REQUIRED WORK ::
Everything from the line containing "Task: estimate the" through the last line of the data below must be copied exactly, with no other lines included.

RECORD EXCERPTS ::
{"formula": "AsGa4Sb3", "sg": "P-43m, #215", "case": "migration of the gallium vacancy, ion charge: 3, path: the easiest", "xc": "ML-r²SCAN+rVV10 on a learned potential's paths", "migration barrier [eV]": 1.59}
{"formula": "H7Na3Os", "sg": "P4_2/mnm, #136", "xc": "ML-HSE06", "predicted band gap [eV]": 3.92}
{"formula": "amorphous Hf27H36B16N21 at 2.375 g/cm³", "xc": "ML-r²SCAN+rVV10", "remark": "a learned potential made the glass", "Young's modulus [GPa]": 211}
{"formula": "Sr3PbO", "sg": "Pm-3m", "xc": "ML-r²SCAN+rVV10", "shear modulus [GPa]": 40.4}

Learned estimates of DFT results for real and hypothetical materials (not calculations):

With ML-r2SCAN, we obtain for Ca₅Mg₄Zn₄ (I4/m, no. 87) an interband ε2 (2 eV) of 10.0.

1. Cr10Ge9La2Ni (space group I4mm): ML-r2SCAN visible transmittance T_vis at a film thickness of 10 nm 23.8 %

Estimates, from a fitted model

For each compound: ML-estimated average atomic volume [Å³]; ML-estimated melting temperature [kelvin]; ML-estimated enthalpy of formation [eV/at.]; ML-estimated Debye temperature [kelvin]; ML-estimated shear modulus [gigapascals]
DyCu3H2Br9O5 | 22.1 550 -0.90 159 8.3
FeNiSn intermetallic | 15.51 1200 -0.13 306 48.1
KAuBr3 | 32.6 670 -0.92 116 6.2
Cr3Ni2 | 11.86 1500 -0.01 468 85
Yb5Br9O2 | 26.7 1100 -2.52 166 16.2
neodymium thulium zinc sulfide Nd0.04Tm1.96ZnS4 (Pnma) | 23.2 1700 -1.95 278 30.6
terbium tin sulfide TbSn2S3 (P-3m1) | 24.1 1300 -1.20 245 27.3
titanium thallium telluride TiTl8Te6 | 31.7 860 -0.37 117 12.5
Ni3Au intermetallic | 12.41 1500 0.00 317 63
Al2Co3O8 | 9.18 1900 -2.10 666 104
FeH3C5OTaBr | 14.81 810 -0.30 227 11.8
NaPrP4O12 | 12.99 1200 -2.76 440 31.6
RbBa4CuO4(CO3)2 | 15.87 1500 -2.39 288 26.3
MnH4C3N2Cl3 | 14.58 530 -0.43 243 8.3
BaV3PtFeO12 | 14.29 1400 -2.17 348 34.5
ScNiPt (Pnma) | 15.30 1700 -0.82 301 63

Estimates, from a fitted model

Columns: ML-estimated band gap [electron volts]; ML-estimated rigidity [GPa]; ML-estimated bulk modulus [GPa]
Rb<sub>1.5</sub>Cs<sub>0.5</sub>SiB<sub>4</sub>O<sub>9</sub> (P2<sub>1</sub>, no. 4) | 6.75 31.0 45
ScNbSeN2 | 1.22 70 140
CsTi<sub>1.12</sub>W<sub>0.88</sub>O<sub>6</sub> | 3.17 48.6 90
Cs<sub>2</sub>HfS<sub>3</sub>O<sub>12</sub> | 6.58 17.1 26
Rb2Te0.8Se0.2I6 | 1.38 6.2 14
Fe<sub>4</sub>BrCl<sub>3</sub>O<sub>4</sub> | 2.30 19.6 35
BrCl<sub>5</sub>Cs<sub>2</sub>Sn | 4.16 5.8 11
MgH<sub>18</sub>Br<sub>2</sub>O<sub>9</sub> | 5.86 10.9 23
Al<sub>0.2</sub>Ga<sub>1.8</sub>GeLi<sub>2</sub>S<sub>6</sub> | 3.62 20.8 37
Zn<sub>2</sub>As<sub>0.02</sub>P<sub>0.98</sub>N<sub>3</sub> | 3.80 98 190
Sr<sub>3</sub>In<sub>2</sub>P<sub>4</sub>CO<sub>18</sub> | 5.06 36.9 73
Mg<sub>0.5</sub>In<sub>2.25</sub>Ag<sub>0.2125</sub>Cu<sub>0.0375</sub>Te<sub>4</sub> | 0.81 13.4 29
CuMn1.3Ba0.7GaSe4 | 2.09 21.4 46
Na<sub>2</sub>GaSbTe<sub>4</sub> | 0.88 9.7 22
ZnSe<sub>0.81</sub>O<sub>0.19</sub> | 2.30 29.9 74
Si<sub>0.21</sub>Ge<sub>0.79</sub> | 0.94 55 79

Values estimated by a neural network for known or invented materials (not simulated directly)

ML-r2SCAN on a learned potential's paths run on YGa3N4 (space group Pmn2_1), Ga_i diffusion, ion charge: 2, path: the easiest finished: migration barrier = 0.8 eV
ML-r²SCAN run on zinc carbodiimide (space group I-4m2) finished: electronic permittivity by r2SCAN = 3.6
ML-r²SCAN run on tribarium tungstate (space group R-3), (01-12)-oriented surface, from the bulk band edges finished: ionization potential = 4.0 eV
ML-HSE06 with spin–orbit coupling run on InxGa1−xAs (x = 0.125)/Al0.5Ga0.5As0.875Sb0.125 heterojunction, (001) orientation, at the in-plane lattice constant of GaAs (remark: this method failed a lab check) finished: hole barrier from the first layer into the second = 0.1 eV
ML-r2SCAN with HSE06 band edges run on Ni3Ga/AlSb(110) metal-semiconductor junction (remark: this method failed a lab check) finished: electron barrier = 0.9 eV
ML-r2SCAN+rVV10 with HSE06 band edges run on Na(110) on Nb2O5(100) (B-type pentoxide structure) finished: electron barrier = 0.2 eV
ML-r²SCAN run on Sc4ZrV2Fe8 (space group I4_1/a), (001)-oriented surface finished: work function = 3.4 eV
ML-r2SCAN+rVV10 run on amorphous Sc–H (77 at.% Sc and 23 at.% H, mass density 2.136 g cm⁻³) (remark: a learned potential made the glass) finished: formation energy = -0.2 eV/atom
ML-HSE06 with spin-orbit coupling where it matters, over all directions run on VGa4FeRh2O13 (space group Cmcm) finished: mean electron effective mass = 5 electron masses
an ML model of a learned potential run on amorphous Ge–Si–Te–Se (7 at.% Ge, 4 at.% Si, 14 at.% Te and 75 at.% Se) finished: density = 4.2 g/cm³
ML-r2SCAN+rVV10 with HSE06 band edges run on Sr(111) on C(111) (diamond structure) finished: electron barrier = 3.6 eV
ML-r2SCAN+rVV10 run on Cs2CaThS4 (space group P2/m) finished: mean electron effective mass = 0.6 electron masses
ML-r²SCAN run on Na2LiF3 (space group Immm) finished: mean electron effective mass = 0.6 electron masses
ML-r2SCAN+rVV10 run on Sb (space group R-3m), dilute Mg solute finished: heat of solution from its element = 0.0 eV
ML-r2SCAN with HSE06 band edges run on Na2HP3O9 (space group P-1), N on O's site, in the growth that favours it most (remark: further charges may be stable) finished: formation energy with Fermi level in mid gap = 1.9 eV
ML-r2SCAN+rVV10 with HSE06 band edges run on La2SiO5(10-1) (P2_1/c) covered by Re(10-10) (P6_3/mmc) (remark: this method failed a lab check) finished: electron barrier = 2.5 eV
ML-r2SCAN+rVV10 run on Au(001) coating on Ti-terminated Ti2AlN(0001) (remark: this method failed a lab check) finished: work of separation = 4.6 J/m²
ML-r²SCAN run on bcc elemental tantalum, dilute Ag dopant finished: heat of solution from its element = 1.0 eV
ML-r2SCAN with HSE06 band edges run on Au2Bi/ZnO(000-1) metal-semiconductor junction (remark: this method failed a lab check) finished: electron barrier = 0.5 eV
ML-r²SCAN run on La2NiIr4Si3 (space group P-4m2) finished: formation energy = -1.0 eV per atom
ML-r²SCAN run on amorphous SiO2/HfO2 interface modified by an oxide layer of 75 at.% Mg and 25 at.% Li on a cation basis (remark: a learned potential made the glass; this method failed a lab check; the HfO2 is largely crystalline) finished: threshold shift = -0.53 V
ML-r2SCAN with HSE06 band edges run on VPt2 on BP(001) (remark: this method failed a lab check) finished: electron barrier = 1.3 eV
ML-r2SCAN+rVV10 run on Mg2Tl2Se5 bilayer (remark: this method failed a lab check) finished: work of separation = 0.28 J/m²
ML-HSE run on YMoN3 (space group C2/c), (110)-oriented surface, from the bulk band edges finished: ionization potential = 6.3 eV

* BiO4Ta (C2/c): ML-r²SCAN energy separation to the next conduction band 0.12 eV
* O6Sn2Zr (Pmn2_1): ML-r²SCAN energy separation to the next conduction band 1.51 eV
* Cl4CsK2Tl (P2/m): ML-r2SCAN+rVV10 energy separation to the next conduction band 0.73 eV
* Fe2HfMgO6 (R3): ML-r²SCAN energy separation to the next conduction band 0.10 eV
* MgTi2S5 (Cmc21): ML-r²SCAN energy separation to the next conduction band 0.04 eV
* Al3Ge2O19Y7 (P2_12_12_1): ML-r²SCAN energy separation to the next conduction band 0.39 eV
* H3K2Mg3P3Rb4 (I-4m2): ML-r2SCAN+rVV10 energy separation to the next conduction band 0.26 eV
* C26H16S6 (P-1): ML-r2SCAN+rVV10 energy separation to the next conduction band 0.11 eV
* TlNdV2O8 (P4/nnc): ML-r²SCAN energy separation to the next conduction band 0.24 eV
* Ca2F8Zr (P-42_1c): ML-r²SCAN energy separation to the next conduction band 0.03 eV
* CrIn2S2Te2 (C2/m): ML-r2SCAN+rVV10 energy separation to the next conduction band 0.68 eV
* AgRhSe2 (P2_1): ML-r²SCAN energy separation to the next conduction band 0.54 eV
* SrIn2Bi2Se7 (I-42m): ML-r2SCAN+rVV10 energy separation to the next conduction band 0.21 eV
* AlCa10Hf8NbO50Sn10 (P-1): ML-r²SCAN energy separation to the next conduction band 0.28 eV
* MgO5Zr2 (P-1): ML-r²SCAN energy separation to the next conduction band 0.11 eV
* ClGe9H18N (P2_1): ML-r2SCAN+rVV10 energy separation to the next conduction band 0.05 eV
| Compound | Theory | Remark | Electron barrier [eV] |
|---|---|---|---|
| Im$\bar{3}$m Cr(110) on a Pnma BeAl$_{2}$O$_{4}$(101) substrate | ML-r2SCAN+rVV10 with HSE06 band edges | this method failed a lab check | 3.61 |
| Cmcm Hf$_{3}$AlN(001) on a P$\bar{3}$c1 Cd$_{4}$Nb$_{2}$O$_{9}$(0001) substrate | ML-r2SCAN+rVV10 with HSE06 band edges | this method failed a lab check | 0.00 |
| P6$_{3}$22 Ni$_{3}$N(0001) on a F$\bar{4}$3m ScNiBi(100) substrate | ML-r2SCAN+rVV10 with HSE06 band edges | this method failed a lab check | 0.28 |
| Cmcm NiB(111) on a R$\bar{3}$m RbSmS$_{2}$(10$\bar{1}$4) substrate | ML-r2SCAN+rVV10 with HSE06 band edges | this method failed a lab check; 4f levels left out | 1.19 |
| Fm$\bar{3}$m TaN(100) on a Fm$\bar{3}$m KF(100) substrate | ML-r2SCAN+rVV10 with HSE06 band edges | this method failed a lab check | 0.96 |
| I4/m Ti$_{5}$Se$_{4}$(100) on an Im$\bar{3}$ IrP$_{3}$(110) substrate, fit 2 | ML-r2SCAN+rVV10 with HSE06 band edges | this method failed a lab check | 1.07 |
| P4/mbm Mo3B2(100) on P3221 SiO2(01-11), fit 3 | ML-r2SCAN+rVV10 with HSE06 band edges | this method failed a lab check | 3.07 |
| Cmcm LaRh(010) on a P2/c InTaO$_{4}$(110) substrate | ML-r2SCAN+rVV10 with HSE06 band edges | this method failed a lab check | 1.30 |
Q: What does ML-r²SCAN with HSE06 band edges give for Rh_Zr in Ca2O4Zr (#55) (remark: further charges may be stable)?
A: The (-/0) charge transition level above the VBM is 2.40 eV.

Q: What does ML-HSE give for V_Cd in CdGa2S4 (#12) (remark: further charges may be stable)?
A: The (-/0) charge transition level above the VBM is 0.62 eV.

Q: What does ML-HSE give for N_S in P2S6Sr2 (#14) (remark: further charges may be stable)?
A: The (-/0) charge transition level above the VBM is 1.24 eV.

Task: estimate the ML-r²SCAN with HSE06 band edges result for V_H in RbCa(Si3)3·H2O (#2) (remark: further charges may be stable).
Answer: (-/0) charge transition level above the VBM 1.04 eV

ANSWER SECTION ::
Task: estimate the ML-r²SCAN with HSE06 band edges result for V_H in RbCa(Si3)3·H2O (#2) (remark: further charges may be stable).
Answer: (-/0) charge transition level above the VBM 1.04 eV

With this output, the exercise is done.